**Work required:**
Give back, word for word, the lines in the listing below from the one holding "First-principles data" down to the one holding "The reaction Si-O", both ends included.

**Input material:**
━━━━━━
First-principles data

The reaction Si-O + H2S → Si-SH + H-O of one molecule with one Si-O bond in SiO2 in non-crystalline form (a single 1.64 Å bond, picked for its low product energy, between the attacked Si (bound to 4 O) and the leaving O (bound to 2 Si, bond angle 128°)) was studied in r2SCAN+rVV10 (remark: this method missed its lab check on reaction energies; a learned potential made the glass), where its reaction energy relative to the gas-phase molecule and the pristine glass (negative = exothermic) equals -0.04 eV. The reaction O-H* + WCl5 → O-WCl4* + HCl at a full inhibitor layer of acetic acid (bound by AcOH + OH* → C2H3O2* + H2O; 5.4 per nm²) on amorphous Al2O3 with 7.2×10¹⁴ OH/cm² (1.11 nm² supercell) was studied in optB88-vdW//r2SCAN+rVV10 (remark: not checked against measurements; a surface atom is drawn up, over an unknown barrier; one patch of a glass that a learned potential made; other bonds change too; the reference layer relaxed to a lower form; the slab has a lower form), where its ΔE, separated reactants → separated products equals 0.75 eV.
━━━━━━
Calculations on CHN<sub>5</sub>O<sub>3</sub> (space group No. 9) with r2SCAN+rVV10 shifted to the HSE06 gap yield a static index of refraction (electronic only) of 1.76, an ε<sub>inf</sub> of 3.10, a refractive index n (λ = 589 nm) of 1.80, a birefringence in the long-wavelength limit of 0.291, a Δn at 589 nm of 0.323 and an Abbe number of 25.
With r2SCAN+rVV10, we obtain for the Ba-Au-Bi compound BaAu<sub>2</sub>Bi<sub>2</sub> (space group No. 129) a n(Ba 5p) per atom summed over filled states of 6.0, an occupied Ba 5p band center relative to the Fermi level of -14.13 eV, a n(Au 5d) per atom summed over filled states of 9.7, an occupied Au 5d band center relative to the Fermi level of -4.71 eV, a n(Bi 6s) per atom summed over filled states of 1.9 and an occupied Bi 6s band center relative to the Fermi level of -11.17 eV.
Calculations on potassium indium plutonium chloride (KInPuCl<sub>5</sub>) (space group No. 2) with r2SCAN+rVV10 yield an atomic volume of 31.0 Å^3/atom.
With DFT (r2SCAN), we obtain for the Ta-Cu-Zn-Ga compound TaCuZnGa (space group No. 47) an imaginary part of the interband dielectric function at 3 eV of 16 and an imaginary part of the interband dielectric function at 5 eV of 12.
━━━━━━
**Answer for this exercise:**
First-principles data

The reaction Si-O + H2S → Si-SH + H-O of one molecule with one Si-O bond in SiO2 in non-crystalline form (a single 1.64 Å bond, picked for its low product energy, between the attacked Si (bound to 4 O) and the leaving O (bound to 2 Si, bond angle 128°)) was studied in r2SCAN+rVV10 (remark: this method missed its lab check on reaction energies; a learned potential made the glass), where its reaction energy relative to the gas-phase molecule and the pristine glass (negative = exothermic) equals -0.04 eV. The reaction O-H* + WCl5 → O-WCl4* + HCl at a full inhibitor layer of acetic acid (bound by AcOH + OH* → C2H3O2* + H2O; 5.4 per nm²) on amorphous Al2O3 with 7.2×10¹⁴ OH/cm² (1.11 nm² supercell) was studied in optB88-vdW//r2SCAN+rVV10 (remark: not checked against measurements; a surface atom is drawn up, over an unknown barrier; one patch of a glass that a learned potential made; other bonds change too; the reference layer relaxed to a lower form; the slab has a lower form), where its ΔE, separated reactants → separated products equals 0.75 eV.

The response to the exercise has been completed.